• _Problem description_:
Retype the material exactly, ending with the line containing "charge +1, at".

• _Data for processing_:
____________________

{"compound": "the reaction Ti(N(CH3)2)4* → Ti(CH3NCH2)(N(CH3)2)3* + H* on Al-terminated γ-TiAl(110)", "method": "rev-vdW-DF2", "remark": "this method missed its lab check; DFT didn't follow the whole path", "activation barrier from the adsorbed reactant [eV]": 1.19, "energy of the transition state relative to the gas-phase reactant [eV]": -0.39}
{"compound": "amorphous InGaZnO4", "system": "O atom (bonded to 2 In and 1 Ga; 3.49 Å from the defect) at interstitial H (charge +1; as a hydroxyl; nearest metals Zn at 2.5 Å, Zn at 2.5 Å, In at 2.6 Å, In at 2.8 Å and In at 3.1 Å)", "method": "HSE06 on r²SCAN geometries", "remark": "such values missed their lab check; a learned potential made the glass; includes a lasting rearrangement of the glass", "quadrupole coupling C_Q of ¹⁷O [MHz]": 6.37}
{"compound": "gaseous WCl4(OH)", "system": "name: tetrachloro(hydroxo)tungsten", "method": "ωB97X-D3(BJ)", "largest Cl-W-O angle [degrees]": 123}
{"compound": "α-cristobalite SiO2(101) with 4.9 Q³ silanols/nm²", "system": "C atom (in C2H7HfO3; bonded to 3 H and O; one of 2 alike) of the adsorbed product of the step O-Hf(OMe)3* + H2O → O-Hf(OH)(OMe)2* + MeOH (earlier: Hf(OMe)4 monomer binds at O-H and loses OMe as MeOH), adsorption density 0.61 nm⁻²", "method": "r²SCAN ΔSCF on r²SCAN+rVV10 geometries", "remark": "its lab check passed, but had no case like this; the product may have lower forms", "core-level C 1s binding energy (from the vacuum level of the adsorbate-free surface, calibrated to one measured line) [eV]": 291.91}
{"compound": "baddeleyite-type hafnium dioxide", "system": "C_O-N_O complex, charge +1, at a 3-fold site of O, C1 symmetry, atom: the defect's N, with 1 C and 3 Hf as neighbours", "method": "r²SCAN", "on-site force constant (stiffest axis, with all other atoms held) [eV/Å²]": 51.1, "on-site force constant (middle axis, with all other atoms held) [eV/Å²]": 17.0, "on-site force constant (softest axis, with all other atoms held) [eV/Å²]": 8.07}
{"compound": "amorphous Ga-Zn mixed oxide with a molar Ga-to-Zn ratio of 1:1", "system": "O vacancy holding two H (charge +1; as H2; the missing O was bonded to 2 Ga and 2 Zn; nearest metals Ga at 1.9 Å, Zn at 2.4 Å, Zn at 3.0 Å, Zn at 3.0 Å and Ga at 3.1 Å)", "method": "HSE06 on r²SCAN geometries", "remark": "not checked against measurements; a learned potential made the glass; this form is never the stable one in HSE06", "standard deviation of the whole ESR pattern from In, Ga and H hyperfine splittings [mT]": 56.5, "standard deviation of the whole ESR pattern from In, Ga and H hyperfine splittings (without the nucleus that adds most) [mT]": 10.6, "participation ratio of the spin (as a share of a cell of about 160 atoms)": 0.040}
{"compound": "Si DB backed by three O atoms near the Si(110)/SiO2 interface", "system": "4.3 Å into the amorphous SiO2 from interface 2, total charge 0, reaction: Si• + H2 → Si-H + H", "method": "HSE06", "remark": "one path at one site in one model; the reactants have a lower arrangement; this method missed its lab check", "energy of the initial state relative to the neutral dangling bond alone and H2 in the gas [eV]": 0.38}
{"compound": "the gas-phase reaction CoCp(CO)2 → Co(CO)2 + Cp", "method": "ωB97M-V//PBE0-D3(BJ)", "remark": "not checked against measurements; unsure, as CCSD(T) disagrees", "bond dissociation enthalpy at 298 K [kJ/mol]": 325.6, "Gibbs energy of reaction at 298 K and 1 bar [kJ/mol]": 268, "Gibbs energy of reaction at 500 K and 1 bar [kJ/mol]": 230, "Gibbs energy of reaction at 700 K and 1 bar [kJ/mol]": 191}
{"compound": "orthorhombic NiAl3", "space_group": "Pnma", "system": "point defect V_Ni", "method": "RPBE + transition-state theory with r²SCAN vibrations", "remark": "the same calculation in r2SCAN missed its lab check on diffusion in compounds", "log10 of the defect's own diffusion coefficient in cm²/s at 300 °C (along b)": -18.7}
{"compound": "single Na atom on S-deficient freestanding monolayer 1H-WS2, two neighbouring S atoms removed from the top surface", "method": "rev-vdW-DF2 on r²SCAN+rVV10 geometries", "remark": "the same calculation in r2SCAN+rVV10 missed its lab check", "binding energy (at its deepest site, against the free atom, positive if bound) [eV]": 1.98, "energy relative to the free atom (at the transition state for passing through) [eV]": 5.49, "energy relative to an adatom on the pristine sheet (at its deepest site) [eV]": -1.22, "energy relative to an adatom on the pristine sheet (at the transition state for passing through) [eV]": 6.24}
{"compound": "an isolated pair of neutral He and Li atoms", "system": "lowest electronic state found, classical scattering by the repulsive part of the potential, by centre-of-mass energy", "method": "scalar-relativistic PBE0", "remark": "not checked against measurements", "momentum-transfer cross section (at 100 eV) [Å²]": 0.463, "momentum-transfer cross section (at 300 eV) [Å²]": 0.137, "momentum-transfer cross section (at 1000 eV) [Å²]": 0.0290}
{"compound": "the aqueous cleavage of the Si-O bond of Si(OH)-O at a corner of the prism Si6O9, on the edge between its two triangles, whose other corners bear H (a cluster model of SiO2) by HF2⁻", "system": "3 further explicit waters, etchant at 1 mol/L, associative path", "method": "LC-ωPBE-D3(BJ)/SMD//B3LYP-D4", "remark": "this method missed its lab check; the change with temperature is unreliable", "log10 of the Eyring rate per bond in s⁻¹ (80 °C, 1 mol/L of etchant)": 1.5}
{"compound": "silicon on the gallium site with added hydrogen near the interface of a-HfO2 on a-InGa3Zn2O8", "system": "3.0 Å from interface 1 on the amorphous InGa3Zn2O8 side", "method": "HSE06", "remark": "one site in one model; not checked against measurements", "binding energy (positive if bound) relative to interstitial H 4.9 Å into the amorphous InGa3Zn2O8 (Fermi level at the VBM of amorphous InGa3Zn2O8) [eV]": -0.06, "binding energy (positive if bound) relative to interstitial H 4.9 Å into the amorphous InGa3Zn2O8 (Fermi level at mid-gap of amorphous InGa3Zn2O8) [eV]": -0.06, "binding energy (positive if bound) relative to interstitial H 4.9 Å into the amorphous InGa3Zn2O8 (Fermi level at the CBM of amorphous InGa3Zn2O8) [eV]": -0.06}
{"compound": "gas-phase dissociative ionization e⁻ + MoCl2(OEt) → MoCl2⁺ + OEt + 2 e⁻", "method": "r²SCAN-D4//ωB97X-D3(BJ)", "remark": "not checked against measurements; a structure keeps a stray imaginary mode", "thermochemical threshold energy at 0 K [eV]": 12.31}
{"compound": "isolated neutral Ru–Bi diatomic system", "system": "lowest-energy electronic solution found, classical scattering integral over the repulsive part of the pair potential, energy as ECM", "method": "scalar-relativistic MP2", "remark": "not checked against measurements; less sure, as one determinant describes the pair poorly; far from CCSD(T), as second order isn't enough", "momentum-transfer cross section (at 100 eV) [Å²]": 5.75, "momentum-transfer cross section (at 300 eV) [Å²]": 3.77}
{"compound": "anion dissociation (GeHBr3⁻ → GeHBr2⁻ + Br, gas phase)", "method": "ωB97M-V//ωB97X-D3(BJ)", "remark": "not checked against measurements", "dissociation energy at 0 K [eV]": 1.77}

____________________

• _Solution_:
{"compound": "the reaction Ti(N(CH3)2)4* → Ti(CH3NCH2)(N(CH3)2)3* + H* on Al-terminated γ-TiAl(110)", "method": "rev-vdW-DF2", "remark": "this method missed its lab check; DFT didn't follow the whole path", "activation barrier from the adsorbed reactant [eV]": 1.19, "energy of the transition state relative to the gas-phase reactant [eV]": -0.39}
{"compound": "amorphous InGaZnO4", "system": "O atom (bonded to 2 In and 1 Ga; 3.49 Å from the defect) at interstitial H (charge +1; as a hydroxyl; nearest metals Zn at 2.5 Å, Zn at 2.5 Å, In at 2.6 Å, In at 2.8 Å and In at 3.1 Å)", "method": "HSE06 on r²SCAN geometries", "remark": "such values missed their lab check; a learned potential made the glass; includes a lasting rearrangement of the glass", "quadrupole coupling C_Q of ¹⁷O [MHz]": 6.37}
{"compound": "gaseous WCl4(OH)", "system": "name: tetrachloro(hydroxo)tungsten", "method": "ωB97X-D3(BJ)", "largest Cl-W-O angle [degrees]": 123}
{"compound": "α-cristobalite SiO2(101) with 4.9 Q³ silanols/nm²", "system": "C atom (in C2H7HfO3; bonded to 3 H and O; one of 2 alike) of the adsorbed product of the step O-Hf(OMe)3* + H2O → O-Hf(OH)(OMe)2* + MeOH (earlier: Hf(OMe)4 monomer binds at O-H and loses OMe as MeOH), adsorption density 0.61 nm⁻²", "method": "r²SCAN ΔSCF on r²SCAN+rVV10 geometries", "remark": "its lab check passed, but had no case like this; the product may have lower forms", "core-level C 1s binding energy (from the vacuum level of the adsorbate-free surface, calibrated to one measured line) [eV]": 291.91}
{"compound": "baddeleyite-type hafnium dioxide", "system": "C_O-N_O complex, charge +1, at a 3-fold site of O, C1 symmetry, atom: the defect's N, with 1 C and 3 Hf as neighbours", "method": "r²SCAN", "on-site force constant (stiffest axis, with all other atoms held) [eV/Å²]": 51.1, "on-site force constant (middle axis, with all other atoms held) [eV/Å²]": 17.0, "on-site force constant (softest axis, with all other atoms held) [eV/Å²]": 8.07}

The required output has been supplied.